■ Goal of the exercise: Using the data beneath this instruction, retype only the lines from the one that contains "1. film of SrHg" down to the one that contains "Machine-learning estimates, not calculations", both included, exactly as they appear.

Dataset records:
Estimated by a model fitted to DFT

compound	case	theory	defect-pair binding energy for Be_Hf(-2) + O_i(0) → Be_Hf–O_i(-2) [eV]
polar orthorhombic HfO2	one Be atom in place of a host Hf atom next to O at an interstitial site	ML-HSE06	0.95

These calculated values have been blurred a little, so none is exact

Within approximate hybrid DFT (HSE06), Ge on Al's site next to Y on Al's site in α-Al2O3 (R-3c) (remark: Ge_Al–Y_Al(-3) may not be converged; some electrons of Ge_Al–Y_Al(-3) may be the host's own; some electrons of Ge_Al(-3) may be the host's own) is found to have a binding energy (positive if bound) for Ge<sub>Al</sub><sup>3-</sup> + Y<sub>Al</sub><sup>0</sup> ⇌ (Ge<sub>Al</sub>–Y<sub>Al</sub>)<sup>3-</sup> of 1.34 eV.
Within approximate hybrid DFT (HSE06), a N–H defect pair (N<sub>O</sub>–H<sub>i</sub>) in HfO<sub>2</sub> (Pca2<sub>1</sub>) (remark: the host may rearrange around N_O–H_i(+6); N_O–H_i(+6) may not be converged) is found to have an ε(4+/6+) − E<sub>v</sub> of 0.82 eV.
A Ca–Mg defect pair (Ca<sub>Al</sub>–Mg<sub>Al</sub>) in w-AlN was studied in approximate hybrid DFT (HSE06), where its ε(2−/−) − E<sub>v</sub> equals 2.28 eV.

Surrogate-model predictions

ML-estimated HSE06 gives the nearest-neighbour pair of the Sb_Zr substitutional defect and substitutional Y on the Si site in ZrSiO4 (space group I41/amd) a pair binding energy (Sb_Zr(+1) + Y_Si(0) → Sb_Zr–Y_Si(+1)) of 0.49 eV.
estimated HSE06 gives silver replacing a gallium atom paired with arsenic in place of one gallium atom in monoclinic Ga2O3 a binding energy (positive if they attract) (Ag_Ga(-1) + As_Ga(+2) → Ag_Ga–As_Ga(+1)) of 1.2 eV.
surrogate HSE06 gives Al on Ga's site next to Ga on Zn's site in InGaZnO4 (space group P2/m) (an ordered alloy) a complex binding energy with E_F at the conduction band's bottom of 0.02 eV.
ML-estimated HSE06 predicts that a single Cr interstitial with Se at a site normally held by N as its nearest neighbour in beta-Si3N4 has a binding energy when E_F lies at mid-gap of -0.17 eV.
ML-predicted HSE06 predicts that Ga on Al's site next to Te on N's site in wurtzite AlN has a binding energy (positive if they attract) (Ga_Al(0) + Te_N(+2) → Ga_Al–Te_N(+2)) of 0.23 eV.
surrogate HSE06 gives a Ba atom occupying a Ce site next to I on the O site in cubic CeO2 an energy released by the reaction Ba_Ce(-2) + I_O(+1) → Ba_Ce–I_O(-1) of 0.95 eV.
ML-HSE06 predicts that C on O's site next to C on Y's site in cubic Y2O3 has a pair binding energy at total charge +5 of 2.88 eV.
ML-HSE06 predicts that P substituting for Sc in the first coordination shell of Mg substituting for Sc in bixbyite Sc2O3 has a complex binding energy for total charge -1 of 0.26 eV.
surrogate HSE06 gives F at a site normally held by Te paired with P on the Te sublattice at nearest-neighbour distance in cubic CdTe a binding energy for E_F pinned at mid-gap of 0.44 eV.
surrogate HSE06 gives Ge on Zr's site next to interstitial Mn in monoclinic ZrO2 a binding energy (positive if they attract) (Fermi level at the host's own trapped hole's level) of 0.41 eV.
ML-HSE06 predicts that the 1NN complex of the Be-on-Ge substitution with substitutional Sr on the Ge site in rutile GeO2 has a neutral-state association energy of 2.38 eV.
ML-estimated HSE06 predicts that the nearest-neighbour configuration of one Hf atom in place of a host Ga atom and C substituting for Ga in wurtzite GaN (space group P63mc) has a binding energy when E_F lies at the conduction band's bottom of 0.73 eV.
---
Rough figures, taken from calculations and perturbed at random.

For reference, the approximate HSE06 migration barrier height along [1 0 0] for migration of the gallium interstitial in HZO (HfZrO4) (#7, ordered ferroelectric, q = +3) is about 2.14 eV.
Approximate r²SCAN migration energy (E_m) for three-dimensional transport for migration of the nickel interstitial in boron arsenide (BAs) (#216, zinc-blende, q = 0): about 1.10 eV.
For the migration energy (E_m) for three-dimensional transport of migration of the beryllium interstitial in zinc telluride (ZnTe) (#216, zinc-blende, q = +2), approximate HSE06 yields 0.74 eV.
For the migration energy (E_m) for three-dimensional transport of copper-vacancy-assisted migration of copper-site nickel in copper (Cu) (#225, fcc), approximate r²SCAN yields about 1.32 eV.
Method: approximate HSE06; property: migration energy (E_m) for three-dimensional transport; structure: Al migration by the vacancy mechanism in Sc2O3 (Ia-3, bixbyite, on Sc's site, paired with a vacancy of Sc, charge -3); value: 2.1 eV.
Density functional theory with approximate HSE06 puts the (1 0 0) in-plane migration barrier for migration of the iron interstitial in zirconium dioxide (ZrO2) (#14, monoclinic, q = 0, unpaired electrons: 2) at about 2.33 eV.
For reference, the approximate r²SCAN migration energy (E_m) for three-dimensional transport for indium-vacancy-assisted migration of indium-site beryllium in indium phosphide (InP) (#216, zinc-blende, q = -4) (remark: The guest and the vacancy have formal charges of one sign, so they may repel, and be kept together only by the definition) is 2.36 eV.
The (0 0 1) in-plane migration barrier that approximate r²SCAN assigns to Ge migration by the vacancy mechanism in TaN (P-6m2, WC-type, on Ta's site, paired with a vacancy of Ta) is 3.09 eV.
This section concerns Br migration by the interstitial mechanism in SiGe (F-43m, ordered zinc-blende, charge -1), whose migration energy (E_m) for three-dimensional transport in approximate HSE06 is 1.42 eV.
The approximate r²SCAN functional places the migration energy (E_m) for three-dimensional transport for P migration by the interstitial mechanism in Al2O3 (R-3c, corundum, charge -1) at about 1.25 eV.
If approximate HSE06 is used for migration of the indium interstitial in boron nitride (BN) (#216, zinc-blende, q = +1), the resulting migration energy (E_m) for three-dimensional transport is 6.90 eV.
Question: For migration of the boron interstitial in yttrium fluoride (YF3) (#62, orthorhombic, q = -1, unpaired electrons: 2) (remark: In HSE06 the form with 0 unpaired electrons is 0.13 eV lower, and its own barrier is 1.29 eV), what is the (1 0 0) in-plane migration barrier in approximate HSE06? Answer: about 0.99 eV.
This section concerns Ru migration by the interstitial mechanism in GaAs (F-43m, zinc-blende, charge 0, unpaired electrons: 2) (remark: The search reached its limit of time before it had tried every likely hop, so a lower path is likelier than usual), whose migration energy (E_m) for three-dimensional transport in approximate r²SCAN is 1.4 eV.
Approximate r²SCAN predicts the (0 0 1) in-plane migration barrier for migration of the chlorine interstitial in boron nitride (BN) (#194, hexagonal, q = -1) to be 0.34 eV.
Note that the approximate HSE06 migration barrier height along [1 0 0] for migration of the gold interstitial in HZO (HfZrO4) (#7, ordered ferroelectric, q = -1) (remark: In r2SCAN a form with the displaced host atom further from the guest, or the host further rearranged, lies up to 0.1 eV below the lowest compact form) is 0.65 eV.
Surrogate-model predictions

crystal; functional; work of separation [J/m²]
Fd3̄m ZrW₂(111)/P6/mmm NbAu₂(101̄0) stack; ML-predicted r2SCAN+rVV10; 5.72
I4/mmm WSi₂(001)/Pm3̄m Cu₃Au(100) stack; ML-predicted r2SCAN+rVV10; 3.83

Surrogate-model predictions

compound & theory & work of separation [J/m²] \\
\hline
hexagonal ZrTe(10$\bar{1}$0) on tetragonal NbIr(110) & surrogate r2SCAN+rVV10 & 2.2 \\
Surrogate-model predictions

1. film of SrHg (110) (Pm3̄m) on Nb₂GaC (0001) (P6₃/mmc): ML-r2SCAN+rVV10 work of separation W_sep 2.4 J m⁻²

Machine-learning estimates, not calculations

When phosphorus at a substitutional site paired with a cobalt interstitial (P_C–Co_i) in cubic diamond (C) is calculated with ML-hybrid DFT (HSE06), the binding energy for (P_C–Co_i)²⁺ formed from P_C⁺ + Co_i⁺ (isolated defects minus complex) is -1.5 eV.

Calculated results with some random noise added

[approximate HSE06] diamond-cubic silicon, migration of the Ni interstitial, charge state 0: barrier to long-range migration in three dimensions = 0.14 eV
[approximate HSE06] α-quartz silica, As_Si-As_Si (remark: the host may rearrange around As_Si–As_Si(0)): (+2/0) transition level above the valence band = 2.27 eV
...
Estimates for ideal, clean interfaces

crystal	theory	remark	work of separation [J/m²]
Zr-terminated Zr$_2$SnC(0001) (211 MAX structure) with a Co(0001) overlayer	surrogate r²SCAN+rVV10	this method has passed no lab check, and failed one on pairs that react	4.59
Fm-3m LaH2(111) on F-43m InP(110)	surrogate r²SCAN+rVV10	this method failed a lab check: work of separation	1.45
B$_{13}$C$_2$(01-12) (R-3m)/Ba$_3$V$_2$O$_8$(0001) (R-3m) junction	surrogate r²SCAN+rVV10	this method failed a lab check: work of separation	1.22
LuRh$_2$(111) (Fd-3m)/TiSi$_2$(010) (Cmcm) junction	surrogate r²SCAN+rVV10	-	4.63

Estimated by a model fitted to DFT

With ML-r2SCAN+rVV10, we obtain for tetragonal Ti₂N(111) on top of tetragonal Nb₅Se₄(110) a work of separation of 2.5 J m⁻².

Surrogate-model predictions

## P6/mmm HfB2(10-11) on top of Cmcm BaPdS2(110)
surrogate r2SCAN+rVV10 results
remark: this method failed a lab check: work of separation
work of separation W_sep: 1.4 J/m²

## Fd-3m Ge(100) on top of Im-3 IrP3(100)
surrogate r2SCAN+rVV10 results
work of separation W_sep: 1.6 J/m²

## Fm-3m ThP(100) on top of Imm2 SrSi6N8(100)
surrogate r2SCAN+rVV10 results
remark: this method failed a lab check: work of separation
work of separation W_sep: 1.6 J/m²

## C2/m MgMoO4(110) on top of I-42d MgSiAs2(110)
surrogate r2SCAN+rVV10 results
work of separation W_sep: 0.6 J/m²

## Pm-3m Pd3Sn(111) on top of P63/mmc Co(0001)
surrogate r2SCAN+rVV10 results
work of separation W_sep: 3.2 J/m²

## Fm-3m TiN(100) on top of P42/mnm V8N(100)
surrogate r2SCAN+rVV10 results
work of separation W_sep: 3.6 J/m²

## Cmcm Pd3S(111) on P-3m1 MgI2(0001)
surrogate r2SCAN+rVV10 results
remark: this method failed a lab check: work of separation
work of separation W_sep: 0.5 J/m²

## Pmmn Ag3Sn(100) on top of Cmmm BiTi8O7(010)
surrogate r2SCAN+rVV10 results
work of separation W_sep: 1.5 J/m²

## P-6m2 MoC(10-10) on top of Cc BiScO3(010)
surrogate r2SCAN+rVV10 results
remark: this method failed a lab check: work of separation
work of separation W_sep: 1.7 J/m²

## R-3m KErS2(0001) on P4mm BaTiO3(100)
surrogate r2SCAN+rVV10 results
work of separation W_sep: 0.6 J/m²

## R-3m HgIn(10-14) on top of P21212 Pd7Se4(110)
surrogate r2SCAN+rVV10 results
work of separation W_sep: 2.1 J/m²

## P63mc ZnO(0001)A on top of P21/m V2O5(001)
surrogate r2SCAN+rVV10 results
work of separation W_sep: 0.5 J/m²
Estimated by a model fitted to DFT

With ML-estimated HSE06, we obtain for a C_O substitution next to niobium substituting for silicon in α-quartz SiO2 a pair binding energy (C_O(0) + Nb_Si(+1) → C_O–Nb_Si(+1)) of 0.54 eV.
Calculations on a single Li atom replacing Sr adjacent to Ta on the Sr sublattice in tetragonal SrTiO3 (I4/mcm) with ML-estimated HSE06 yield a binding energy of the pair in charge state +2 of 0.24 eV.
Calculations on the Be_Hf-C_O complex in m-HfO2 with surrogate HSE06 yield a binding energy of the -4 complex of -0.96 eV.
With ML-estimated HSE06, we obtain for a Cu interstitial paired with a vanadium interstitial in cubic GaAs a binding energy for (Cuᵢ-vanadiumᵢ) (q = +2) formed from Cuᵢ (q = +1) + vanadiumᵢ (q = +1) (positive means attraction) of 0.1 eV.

■ Solution for this problem:
1. film of SrHg (110) (Pm3̄m) on Nb₂GaC (0001) (P6₃/mmc): ML-r2SCAN+rVV10 work of separation W_sep 2.4 J m⁻²

Machine-learning estimates, not calculations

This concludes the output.